• **HOW TO COMPLETE THIS TASK**:
Counting only lines that contain "which", how many are there in the records below? Give the figure alone.

[WORKING DATA Boundary: Start]

We ran rev-vdW-DF2 on adsorbed CH2C on Si/Ti-terminated Ti5Si3(0001) (remark: the program warned about an electronic state) and found that its work function change upon adsorption at one adsorbate per 1.44 nm² is -0.10 eV and its harmonic ν_max of the adsorbate is 2992 cm^-1.
We ran r²SCAN+rVV10 on an inhibitor layer of acetylacetone (enol) (bound by Hacac → C5H7O2* + ½ H2) on bare Co(0001) (1.47 nm² cell) (remark: this method missed its lab check on layers' densities and losses) and found that its ΔE per molecule added, θ = 0 → 0.7 nm⁻² is -1.78 eV, its ΔE per molecule added, θ = 0.7 → 1.4 nm⁻² is -1.65 eV, its ΔE per molecule added, θ = 1.4 → 2 nm⁻² is -1.25 eV, its ΔE per molecule added, θ = 2 → 2.7 nm⁻² is -1.10 eV and its ΔE per molecule added, θ = 2.7 → 3.4 nm⁻² is 1.14 eV.
When thermally activated ALD of CoAl on (110)-oriented, Al/Co-terminated CoAl with consecutive Co[MeC(NMe)2]2, Al(CH3)2Cl and H2 doses in each cycle (doses: 10 Pa for 2 s then 100 Pa for 10 s then 100 Pa for 10 s, with 5 s purges, Me-amd: N,N'-dimethylacetamidinate) is calculated with a mean-field microkinetic model on r²SCAN+rVV10//rev-vdW-DF2 (worse than guessing on published processes) (remark: this model missed its lab check; the model has no sink for the precursor's carbon, so any that stays limits growth; the precursor may be bound too weakly, as this method favours another spin; the slab's lower magnetic state isn't used; self-limited growth), the net number of Al atoms deposited per unit area per cycle at 300 °C is 0.54 atoms/nm², the net number of Co atoms deposited per unit area per cycle at 300 °C is 0.54 atoms/nm², the net number of Al atoms deposited per unit area per cycle at 400 °C is 3.9 atoms/nm² and the net number of Co atoms deposited per unit area per cycle at 400 °C is 3.8 atoms/nm².
We ran DFT-PBEsol on the rhodium (111) surface with a quarter of its top-layer atoms replaced by tin (remark: the added element's arrangement is assumed) and found that its vacuum work function is 4.86 eV.
When ion-pair production in the gas phase (e + SnH3F → SnH2F⁺ + H⁻ + e) is calculated with ωB97M-V//ωB97X-D3(BJ) (remark: not checked against measurements), the thermodynamic threshold energy at 0 K is 10.45 eV.
When the Σ19 (532)[-111] symmetric tilt grain boundary in bcc Ta is calculated with DFT (r2SCAN) (remark: this method missed its lab check; may depend on the cell's size), the E_GB is 1.001 J/m² and the excess volume per unit area is 0.07 Å.
We ran PBEsol on r²SCAN+rVV10 geometries on a freestanding HfO2 membrane with (-111) faces and 6 cation layers, derived from the monoclinic P21/c polymorph (2 Hf of the outermost cation layer replaced by Sc, with 1 O vacancy, per 44 Å² cell, no adsorbates) (remark: not checked against measurements) and found that its solution energy (taking up bixbyite Sc2O3 and giving off monoclinic HfO2) is 0.051 eV per Sc and its doping-induced shift of the dopant-side vacuum level relative to the far-side vacuum level is -0.79 eV.
When the reaction O-[C3H9Si]* + MoO2Cl2 → O-MoOCl2(O[C3H9Si])* at a full inhibitor layer of (dimethylamino)trimethylsilane (bound by SiMe3(NMe2) + H* → SiC3H9* + C2H7N; 2.5 per nm²) on amorphous HfO2 with 6.7 OH per 100 Å² of surface (lateral cell area: 1.19 nm²) is calculated with optB88-vdW//r²SCAN+rVV10 (remark: not checked against measurements; an unconfirmed saddle; one patch of a glass that a learned potential made), the transition-state energy relative to the separated reactants is 0.30 eV and the activation barrier relative to the adsorbed state is 1.39 eV.
When the reaction SiF2* → SiF* + F* on Mo(321) is calculated with harmonic transition-state theory on optB88-vdW//rev-vdW-DF2 (remark: the same calculation in rev-vdW-DF2 missed its lab check on barriers), the log10(k_1/s⁻¹), forward step, T = 200 °C is 11.0, the log10(k_1/s⁻¹), forward step, T = 300 °C is 11.3, the log10(k_1/s⁻¹), forward step, T = 400 °C is 11.6, the log₁₀(k_−1/s⁻¹), reverse step, per site with θ = 1 for each reacting adsorbate, T = 300 °C is 3.7 and the reactive sticking coefficient at 300 °C (log10) is 0.0.
When H loss from cyclo[C(CH2CH3)CH2CH2CH2CH]* to the surface, giving cyclo[C(CH2CH3)CH2CH2CHCH]* + H*, on Ir(211) is calculated with harmonic transition-state theory on RPBE//rev-vdW-DF2, the log10(k_1/s⁻¹), forward step, T = 200 °C is 10.6, the log10(k_1/s⁻¹), forward step, T = 300 °C is 11.0, the log10(k_1/s⁻¹), forward step, T = 400 °C is 11.3, the log₁₀(k_−1/s⁻¹), reverse step, per site with θ = 1 for each reacting adsorbate, T = 300 °C is 4.8 and the reactive sticking coefficient at 300 °C (log10) is -0.4.
When dissociative ionization of gaseous SnCl2(CO) into SnCl(CO) + Cl⁺ + 2 e⁻ by electron impact is calculated with PBE0-D3(BJ)//ωB97X-D3(BJ) (remark: not checked against measurements), the thermodynamic threshold energy at 0 K is 16.73 eV.
We ran DFT (r2SCAN) on an H atom (neighbours Ga at 1.72 Å (which has 4 O), Zn at 1.78 Å (3 O); nearest O at 2.64 and 2.66 Å) at an O vacancy holding one H (charge +1; as H on metal; the missing O was bonded to 1 Ga and 3 Zn; nearest metals Ga at 1.9 Å, Zn at 2.1 Å, Zn at 2.7 Å, Zn at 3.3 Å and Zn at 3.4 Å) in amorphous InGaZnO4 of low density (5.53 g/cm³) (remark: such values missed their lab check, which had only other elements; a learned potential made the glass; the sign means little, as η is near 1) and found that its ²H NMR quadrupolar coupling parameter C_Q is -0.036 MHz and its quadrupolar asymmetry is 0.90.
We ran rev-vdW-DF2 on Si-terminated hexagonal MoSi2(10-11) with adsorbed SiF3I and found that its change in zero-point energy upon adsorption is 0.02 eV, its Bader charge on the adsorbate (net) is -0.03 e, its work function change upon adsorption at one adsorbate per 1.07 nm² is 0.07 eV and its harmonic ν_max of the adsorbate is 947 cm^-1.
When the reaction Hf* + 4 F* + 2 HCOOH(g) → Hf vacancy + HfF2(HCOO)2(g) + 2 HF(g) at a top Hf atom (originally bonded to already come out onto the surface, 6.3 Å from its site, and has 6 F) on fluorinated m-HfO2(-111) with 18.3 F/nm² (1.31 nm² supercell with the surface rebuilt) is calculated with RPBE//r²SCAN+rVV10 (remark: r2SCAN+rVV10 missed its lab check on which materials etch; the surface has many rebuilt forms, and lower ones may exist; the surface is metastable, as it has a lower form), the overall reaction energy, normalised to the number of atoms removed is 1.83 eV.
When the aqueous oxidation of the Si-Ge bond of SiH(GeH3)2-GeH3 (a cluster model of SiGe) by peracetic acid (3 further explicit waters, etchant at 1 mol/L, multistep oxidation) is calculated with PBE0-D3(BJ)/SMD//B3LYP-D4 (remark: this method missed its lab check; the change with temperature is unreliable; ωB97M-V's barriers for Ge and SiGe are far above those from measured etch rates), the log10 of the per-bond transition state theory rate in s⁻¹ at 80 °C in 1 M etchant is -4.5.
We ran HSE06 on r²SCAN geometries on C2/m β-Ga2O3 with 2.78% I-for-O substitution (1.6×10²¹ dopants per cm³) (periodic array of neutral dopants, site beside 3 Ga (1 of them tetrahedral), at the undoped r2SCAN lattice, no spin-orbit coupling) (remark: not checked against measurements; forms that distort the whole host were lower) and found that its impurity scattering potential for electrons (rms matrix element times cell volume) at q = 0.67 Å⁻¹ and 1.21 eV from the conduction band edge is 91 eV Å³.
When Pt_3/c-TaN(100) (clean surface, distorted cubic substrate) (most stable configuration found, no reaction with the surface) is calculated with r²SCAN+rVV10 (remark: this method missed its lab check; rests on an intact structure that is metastable against reacting with the surface; the program warned about an electronic state; the slab's magnetism may be an artefact; a soft, vacancy-free slab, unlike the real crystal), the energy cost of splitting off one atom as an isolated adatom is 1.06 eV.
We ran ωB97M-V/C-PCM//B3LYP-D4 on water attack on cluster-modeled InAs (InCl2(H2O)-AsH2) with In-As bond rupture in aqueous solution (hydrolysis in pure H₂O, 3 explicit waters in addition to the reactants) (remark: this method missed its lab check; includes the metal's uptake of water; the metal may hold too few waters) and found that its ΔG of the reactant complex vs. separated reactants (25 °C) is 10.6 kJ mol⁻¹, its Gibbs free energy of the first transition state (H transfer) relative to the separated reactants at 25 °C is 99.7 kJ mol⁻¹, its Gibbs free energy of the intermediate (bond intact, no new ligand other than water on the metal) relative to the separated reactants at 25 °C is 37.0 kJ mol⁻¹, its ΔG_TS2 relative to the free reactants (In-As breaking, T = 25 °C) is 44.6 kJ mol⁻¹ and its ΔG of the product complex vs. separated reactants (25 °C) is 45.2 kJ mol⁻¹.
We ran TASK on r²SCAN+rVV10 geometries on 2H-WSe2:Nb (P63/mmc, [Nb] = 5.0×10²⁰ cm⁻³, 3.12% of W sites) (bulk layered structure, periodically repeated neutral impurities, r2SCAN+rVV10 lattice of the pure host, spin-orbit coupling not included) (remark: the same calculation in HSE06 missed its lab check) and found that its calculated doped-minus-undoped band gap difference using the host-like band edges is -0.038 eV.
We ran r²SCAN+rVV10 on rev-vdW-DF2 geometries on an ordered monolayer of the amine C8H19N (R-NH2 → RNH2*, R = octyl) on bare Cu(100) (5.26 molecules per nm², 2 per cell) (remark: this kind of calculation missed its lab check; such changes were mostly too negative) and found that its WF shift vs. uncoated substrate is -2.93 eV.
We ran optB88-vdW on rev-vdW-DF2 geometries on an ordered monolayer of the thiol C7H8S (R-SH → RS* + ½ H2, R = benzyl) on bare W(110) (4.04 molecules per nm², 2 per cell) (remark: not checked against measurements; noisy by about 0.05 eV) and found that its work function Φ of the uncoated substrate is 5.07 eV.
When the gas-phase reaction Al(CH3)I2 → AlI + CH3I is calculated with RPBE//PBE0-D3(BJ) (remark: not checked against measurements), the Δ_rH(298 K) is 227.6 kJ mol⁻¹.
When diffusion of the Co(Au)-V(Au) complex in cubic Au (gold) (Fm-3m) (path: the lowest for long-range travel) is calculated with RPBE, the migration energy ΔE_m is 0.63 eV.
When solid TiBr4 (molecular crystal, space group Pa-3, 8 formula units per primitive cell) is calculated with r²SCAN+rVV10//rev-vdW-DF2 (remark: the same calculation in rev-vdW-DF2 missed its lab check on differences between like compounds), the static energy of sublimation ΔE_sub, phonons and molecular vibrations excluded is 62.9 kJ mol⁻¹ and the enthalpy of sublimation at 298 K is 58.0 kJ mol⁻¹.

DFT results

r2SCAN predicts that BaCuCrSe3 in P21/m, monoclinic (T = 600 K) has a median mean free path Λ of thermal energy carriers of 16 nm, a median group velocity of heat-carrying phonons of 2.2 km s⁻¹ and a median heat-carrier lifetime of 7.5 ps.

Calculated properties

| crystal | system | functional | remark | result |
|---|---|---|---|---|
| layer of Al adatoms on the Al-terminated (100) surface of RuAl | cell cross-section 1.07 nm^2 | optB88-vdW//rev-vdW-DF2 | not checked against measurements; at best metastable in rev-vdW-DF2 | mean formation energy per adsorbate at 14.9 per nm², against Al(s) 0.02 eV; mean formation energy per adsorbate at 16.7 per nm², against Al(s) 0.06 eV |
| an adlayer of atomic Rh on Si-terminated MnP-type RhSi(011) (axes b < a < c) | 1.58 nm² cell | RPBE//rev-vdW-DF2 | not checked against measurements; the surface itself rearranges | mean formation energy per adsorbate at 12.6 per nm², against Rh(s) 0.19 eV; mean formation energy per adsorbate at 17.7 per nm², against Rh(s) 0.22 eV; mean formation energy per adsorbate at 20.2 per nm², against Rh(s) 0.24 eV |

[WORKING DATA Boundary: End]

• **REPLY**:
2